▶ _What is required_:
Every entry in this listing should be written out exactly.

▶ _Given data_:
Machine-learning estimates for real and hypothetical materials (not calculations).

Compound & Space group & Case & Theory & Result \\
\hline
AuAlF$_8$ & C2/m & - & ML-r²SCAN & bandgap (r2SCAN, SOC not included) 2.12 eV \\
W$_5$Si & Cmmm & - & ML-r²SCAN & Poisson coefficient 0.307 \\
CuMgSi$_2$O$_6$ & C2/c & - & ML-r²SCAN & magnetic energy difference ΔE = E$_{other}$ − E$_{FM}$ (lowest-energy other order) -2 meV per magnetic atom \\
Ba$_2$Al$_5$InGe$_2$O$_{15}$ & R3m & for T = 300 K & ML-r²SCAN & 90% thermal conductivity accumulation frequency 279 1/cm \\
Sc$_2$ZrO$_5$ & Pnma & - & ML-r²SCAN+SOC & valence-band spin splitting 0.00 meV \\
Te$_3$Zn & P$\bar{4}$m2 & - & ML-r²SCAN & total magnetic moment per atom 0.000 μB/atom \\
CsAg$_5$O$_{12}$ & P$\bar{1}$ & - & ML-r²SCAN+U+rVV10 & total magnetic moment per atom 0.001 μB/atom \\
Hf$_3$RhB$_5$ & Cmcm & - & ML-r²SCAN & ε″ (interband, 1.25 eV) 27.5 \\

▶ _Output for this exercise_:
Machine-learning estimates for real and hypothetical materials (not calculations).

Compound & Space group & Case & Theory & Result \\
\hline
AuAlF$_8$ & C2/m & - & ML-r²SCAN & bandgap (r2SCAN, SOC not included) 2.12 eV \\
W$_5$Si & Cmmm & - & ML-r²SCAN & Poisson coefficient 0.307 \\
CuMgSi$_2$O$_6$ & C2/c & - & ML-r²SCAN & magnetic energy difference ΔE = E$_{other}$ − E$_{FM}$ (lowest-energy other order) -2 meV per magnetic atom \\
Ba$_2$Al$_5$InGe$_2$O$_{15}$ & R3m & for T = 300 K & ML-r²SCAN & 90% thermal conductivity accumulation frequency 279 1/cm \\
Sc$_2$ZrO$_5$ & Pnma & - & ML-r²SCAN+SOC & valence-band spin splitting 0.00 meV \\
Te$_3$Zn & P$\bar{4}$m2 & - & ML-r²SCAN & total magnetic moment per atom 0.000 μB/atom \\
CsAg$_5$O$_{12}$ & P$\bar{1}$ & - & ML-r²SCAN+U+rVV10 & total magnetic moment per atom 0.001 μB/atom \\
Hf$_3$RhB$_5$ & Cmcm & - & ML-r²SCAN & ε″ (interband, 1.25 eV) 27.5 \\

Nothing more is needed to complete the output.